Brief => Every line of the listing must be repeated in the answer without alteration.

Supplied records =>
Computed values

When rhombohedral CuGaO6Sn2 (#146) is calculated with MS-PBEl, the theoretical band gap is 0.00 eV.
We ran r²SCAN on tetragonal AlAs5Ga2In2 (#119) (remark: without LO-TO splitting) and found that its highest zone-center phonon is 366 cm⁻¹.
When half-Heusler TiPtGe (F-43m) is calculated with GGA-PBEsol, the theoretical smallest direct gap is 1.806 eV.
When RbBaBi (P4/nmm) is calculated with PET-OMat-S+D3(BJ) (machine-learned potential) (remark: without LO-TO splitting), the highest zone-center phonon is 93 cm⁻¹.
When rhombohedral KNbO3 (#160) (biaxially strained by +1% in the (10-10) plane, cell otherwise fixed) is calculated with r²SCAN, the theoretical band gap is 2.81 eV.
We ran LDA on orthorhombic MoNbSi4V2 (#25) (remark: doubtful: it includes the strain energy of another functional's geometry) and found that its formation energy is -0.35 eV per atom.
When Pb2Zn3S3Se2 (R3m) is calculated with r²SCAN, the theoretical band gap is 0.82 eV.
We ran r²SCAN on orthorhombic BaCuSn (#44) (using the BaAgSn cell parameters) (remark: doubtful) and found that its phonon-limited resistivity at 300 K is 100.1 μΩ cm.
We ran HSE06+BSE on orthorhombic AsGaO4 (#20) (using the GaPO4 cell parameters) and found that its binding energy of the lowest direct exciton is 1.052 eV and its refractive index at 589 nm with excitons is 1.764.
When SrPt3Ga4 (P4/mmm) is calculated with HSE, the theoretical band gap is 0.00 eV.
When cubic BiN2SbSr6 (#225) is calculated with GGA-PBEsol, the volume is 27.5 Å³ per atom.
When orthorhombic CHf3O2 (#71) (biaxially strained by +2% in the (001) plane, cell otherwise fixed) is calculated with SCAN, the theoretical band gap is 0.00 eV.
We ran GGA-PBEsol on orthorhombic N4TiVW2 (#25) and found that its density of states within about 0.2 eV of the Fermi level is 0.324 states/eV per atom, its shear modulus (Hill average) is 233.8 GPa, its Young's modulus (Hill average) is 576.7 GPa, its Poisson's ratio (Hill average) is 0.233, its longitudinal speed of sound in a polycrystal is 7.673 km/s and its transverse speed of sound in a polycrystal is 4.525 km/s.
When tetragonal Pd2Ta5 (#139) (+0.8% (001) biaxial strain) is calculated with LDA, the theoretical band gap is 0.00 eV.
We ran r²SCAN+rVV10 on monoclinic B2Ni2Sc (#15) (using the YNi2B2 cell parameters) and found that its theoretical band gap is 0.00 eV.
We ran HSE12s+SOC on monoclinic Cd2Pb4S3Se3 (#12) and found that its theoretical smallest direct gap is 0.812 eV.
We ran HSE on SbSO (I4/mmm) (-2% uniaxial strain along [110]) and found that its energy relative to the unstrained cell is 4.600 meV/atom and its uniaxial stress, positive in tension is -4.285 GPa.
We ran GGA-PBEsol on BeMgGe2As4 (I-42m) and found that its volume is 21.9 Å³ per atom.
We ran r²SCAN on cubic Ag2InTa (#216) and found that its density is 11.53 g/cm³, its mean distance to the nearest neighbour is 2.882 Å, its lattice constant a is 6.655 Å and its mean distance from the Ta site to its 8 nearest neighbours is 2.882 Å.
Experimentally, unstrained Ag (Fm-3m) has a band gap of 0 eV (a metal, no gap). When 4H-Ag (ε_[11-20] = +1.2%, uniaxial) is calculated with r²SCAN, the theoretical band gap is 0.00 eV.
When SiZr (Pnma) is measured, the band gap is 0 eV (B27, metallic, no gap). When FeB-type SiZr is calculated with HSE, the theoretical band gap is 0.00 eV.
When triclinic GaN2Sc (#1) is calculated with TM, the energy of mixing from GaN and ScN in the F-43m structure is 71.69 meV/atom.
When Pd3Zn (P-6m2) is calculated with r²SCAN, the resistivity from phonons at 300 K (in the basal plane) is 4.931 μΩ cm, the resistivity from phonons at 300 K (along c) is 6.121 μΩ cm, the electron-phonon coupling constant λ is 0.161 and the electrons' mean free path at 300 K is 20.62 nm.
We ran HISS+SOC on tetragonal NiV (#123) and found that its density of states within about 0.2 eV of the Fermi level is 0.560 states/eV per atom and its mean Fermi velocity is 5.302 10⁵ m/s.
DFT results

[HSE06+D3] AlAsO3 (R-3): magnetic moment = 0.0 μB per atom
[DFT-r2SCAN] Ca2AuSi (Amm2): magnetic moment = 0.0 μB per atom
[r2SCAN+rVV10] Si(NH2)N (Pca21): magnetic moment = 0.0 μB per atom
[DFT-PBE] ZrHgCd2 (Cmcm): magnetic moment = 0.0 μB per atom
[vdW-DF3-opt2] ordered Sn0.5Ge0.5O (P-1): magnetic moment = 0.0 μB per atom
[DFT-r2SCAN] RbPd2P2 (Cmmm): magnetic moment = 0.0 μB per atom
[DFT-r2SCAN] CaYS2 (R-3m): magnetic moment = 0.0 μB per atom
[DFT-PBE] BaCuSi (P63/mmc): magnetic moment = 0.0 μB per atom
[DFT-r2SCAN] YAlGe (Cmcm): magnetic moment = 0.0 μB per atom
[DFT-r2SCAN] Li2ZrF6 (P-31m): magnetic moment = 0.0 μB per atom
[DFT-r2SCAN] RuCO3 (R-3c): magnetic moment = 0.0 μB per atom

Solution for this exercise =>
Computed values

When rhombohedral CuGaO6Sn2 (#146) is calculated with MS-PBEl, the theoretical band gap is 0.00 eV.
We ran r²SCAN on tetragonal AlAs5Ga2In2 (#119) (remark: without LO-TO splitting) and found that its highest zone-center phonon is 366 cm⁻¹.
When half-Heusler TiPtGe (F-43m) is calculated with GGA-PBEsol, the theoretical smallest direct gap is 1.806 eV.
When RbBaBi (P4/nmm) is calculated with PET-OMat-S+D3(BJ) (machine-learned potential) (remark: without LO-TO splitting), the highest zone-center phonon is 93 cm⁻¹.
When rhombohedral KNbO3 (#160) (biaxially strained by +1% in the (10-10) plane, cell otherwise fixed) is calculated with r²SCAN, the theoretical band gap is 2.81 eV.
We ran LDA on orthorhombic MoNbSi4V2 (#25) (remark: doubtful: it includes the strain energy of another functional's geometry) and found that its formation energy is -0.35 eV per atom.
When Pb2Zn3S3Se2 (R3m) is calculated with r²SCAN, the theoretical band gap is 0.82 eV.
We ran r²SCAN on orthorhombic BaCuSn (#44) (using the BaAgSn cell parameters) (remark: doubtful) and found that its phonon-limited resistivity at 300 K is 100.1 μΩ cm.
We ran HSE06+BSE on orthorhombic AsGaO4 (#20) (using the GaPO4 cell parameters) and found that its binding energy of the lowest direct exciton is 1.052 eV and its refractive index at 589 nm with excitons is 1.764.
When SrPt3Ga4 (P4/mmm) is calculated with HSE, the theoretical band gap is 0.00 eV.
When cubic BiN2SbSr6 (#225) is calculated with GGA-PBEsol, the volume is 27.5 Å³ per atom.
When orthorhombic CHf3O2 (#71) (biaxially strained by +2% in the (001) plane, cell otherwise fixed) is calculated with SCAN, the theoretical band gap is 0.00 eV.
We ran GGA-PBEsol on orthorhombic N4TiVW2 (#25) and found that its density of states within about 0.2 eV of the Fermi level is 0.324 states/eV per atom, its shear modulus (Hill average) is 233.8 GPa, its Young's modulus (Hill average) is 576.7 GPa, its Poisson's ratio (Hill average) is 0.233, its longitudinal speed of sound in a polycrystal is 7.673 km/s and its transverse speed of sound in a polycrystal is 4.525 km/s.
When tetragonal Pd2Ta5 (#139) (+0.8% (001) biaxial strain) is calculated with LDA, the theoretical band gap is 0.00 eV.
We ran r²SCAN+rVV10 on monoclinic B2Ni2Sc (#15) (using the YNi2B2 cell parameters) and found that its theoretical band gap is 0.00 eV.
We ran HSE12s+SOC on monoclinic Cd2Pb4S3Se3 (#12) and found that its theoretical smallest direct gap is 0.812 eV.
We ran HSE on SbSO (I4/mmm) (-2% uniaxial strain along [110]) and found that its energy relative to the unstrained cell is 4.600 meV/atom and its uniaxial stress, positive in tension is -4.285 GPa.
We ran GGA-PBEsol on BeMgGe2As4 (I-42m) and found that its volume is 21.9 Å³ per atom.
We ran r²SCAN on cubic Ag2InTa (#216) and found that its density is 11.53 g/cm³, its mean distance to the nearest neighbour is 2.882 Å, its lattice constant a is 6.655 Å and its mean distance from the Ta site to its 8 nearest neighbours is 2.882 Å.
Experimentally, unstrained Ag (Fm-3m) has a band gap of 0 eV (a metal, no gap). When 4H-Ag (ε_[11-20] = +1.2%, uniaxial) is calculated with r²SCAN, the theoretical band gap is 0.00 eV.
When SiZr (Pnma) is measured, the band gap is 0 eV (B27, metallic, no gap). When FeB-type SiZr is calculated with HSE, the theoretical band gap is 0.00 eV.
When triclinic GaN2Sc (#1) is calculated with TM, the energy of mixing from GaN and ScN in the F-43m structure is 71.69 meV/atom.
When Pd3Zn (P-6m2) is calculated with r²SCAN, the resistivity from phonons at 300 K (in the basal plane) is 4.931 μΩ cm, the resistivity from phonons at 300 K (along c) is 6.121 μΩ cm, the electron-phonon coupling constant λ is 0.161 and the electrons' mean free path at 300 K is 20.62 nm.
We ran HISS+SOC on tetragonal NiV (#123) and found that its density of states within about 0.2 eV of the Fermi level is 0.560 states/eV per atom and its mean Fermi velocity is 5.302 10⁵ m/s.
DFT results

[HSE06+D3] AlAsO3 (R-3): magnetic moment = 0.0 μB per atom
[DFT-r2SCAN] Ca2AuSi (Amm2): magnetic moment = 0.0 μB per atom
[r2SCAN+rVV10] Si(NH2)N (Pca21): magnetic moment = 0.0 μB per atom
[DFT-PBE] ZrHgCd2 (Cmcm): magnetic moment = 0.0 μB per atom
[vdW-DF3-opt2] ordered Sn0.5Ge0.5O (P-1): magnetic moment = 0.0 μB per atom
[DFT-r2SCAN] RbPd2P2 (Cmmm): magnetic moment = 0.0 μB per atom
[DFT-r2SCAN] CaYS2 (R-3m): magnetic moment = 0.0 μB per atom
[DFT-PBE] BaCuSi (P63/mmc): magnetic moment = 0.0 μB per atom
[DFT-r2SCAN] YAlGe (Cmcm): magnetic moment = 0.0 μB per atom
[DFT-r2SCAN] Li2ZrF6 (P-31m): magnetic moment = 0.0 μB per atom
[DFT-r2SCAN] RuCO3 (R-3c): magnetic moment = 0.0 μB per atom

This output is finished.